- Problem
Please repeat the lines below, exactly and only, from the one that holds "Answer: net spin moment of the cell 0.999" through the one that holds "Task: estimate the DFT-PBEsol result for the".

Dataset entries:

____

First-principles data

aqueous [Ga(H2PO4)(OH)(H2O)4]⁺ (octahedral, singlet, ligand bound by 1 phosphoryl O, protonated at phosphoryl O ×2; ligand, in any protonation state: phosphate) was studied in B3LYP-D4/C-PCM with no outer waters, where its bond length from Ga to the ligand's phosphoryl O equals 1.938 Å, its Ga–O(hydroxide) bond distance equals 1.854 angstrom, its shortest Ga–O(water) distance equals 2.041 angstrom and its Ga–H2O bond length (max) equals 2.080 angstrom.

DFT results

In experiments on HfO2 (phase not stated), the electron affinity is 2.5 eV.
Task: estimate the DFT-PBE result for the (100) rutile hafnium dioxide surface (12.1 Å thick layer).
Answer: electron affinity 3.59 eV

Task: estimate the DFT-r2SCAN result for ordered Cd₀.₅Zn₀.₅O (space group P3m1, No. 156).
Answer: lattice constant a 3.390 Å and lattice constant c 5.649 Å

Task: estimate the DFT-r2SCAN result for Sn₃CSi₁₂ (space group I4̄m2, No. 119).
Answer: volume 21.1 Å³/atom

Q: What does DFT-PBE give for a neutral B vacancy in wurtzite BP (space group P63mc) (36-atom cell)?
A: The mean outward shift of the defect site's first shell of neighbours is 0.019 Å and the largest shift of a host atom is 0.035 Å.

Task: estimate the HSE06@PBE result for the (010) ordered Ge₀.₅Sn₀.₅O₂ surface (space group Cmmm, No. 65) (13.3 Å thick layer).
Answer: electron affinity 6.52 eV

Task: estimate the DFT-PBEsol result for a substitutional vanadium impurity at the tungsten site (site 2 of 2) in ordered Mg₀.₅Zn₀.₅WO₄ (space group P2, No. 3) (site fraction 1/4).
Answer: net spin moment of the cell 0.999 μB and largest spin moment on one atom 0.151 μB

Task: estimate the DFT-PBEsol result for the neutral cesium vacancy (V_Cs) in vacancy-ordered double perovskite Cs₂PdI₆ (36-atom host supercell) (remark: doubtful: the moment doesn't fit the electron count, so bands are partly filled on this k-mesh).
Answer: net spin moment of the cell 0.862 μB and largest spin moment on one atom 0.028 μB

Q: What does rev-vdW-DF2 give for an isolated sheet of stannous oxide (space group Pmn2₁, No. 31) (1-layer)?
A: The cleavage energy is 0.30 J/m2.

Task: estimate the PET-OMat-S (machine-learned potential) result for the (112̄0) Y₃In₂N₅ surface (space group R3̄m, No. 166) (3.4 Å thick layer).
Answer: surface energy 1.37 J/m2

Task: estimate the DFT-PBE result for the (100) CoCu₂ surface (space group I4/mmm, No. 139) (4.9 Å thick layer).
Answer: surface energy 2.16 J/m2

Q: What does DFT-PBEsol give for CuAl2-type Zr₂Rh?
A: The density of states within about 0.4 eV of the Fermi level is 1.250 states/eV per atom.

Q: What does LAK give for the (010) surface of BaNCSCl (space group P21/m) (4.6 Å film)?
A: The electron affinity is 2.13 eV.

____

- Output of the task
Answer: net spin moment of the cell 0.999 μB and largest spin moment on one atom 0.151 μB

Task: estimate the DFT-PBEsol result for the neutral cesium vacancy (V_Cs) in vacancy-ordered double perovskite Cs₂PdI₆ (36-atom host supercell) (remark: doubtful: the moment doesn't fit the electron count, so bands are partly filled on this k-mesh).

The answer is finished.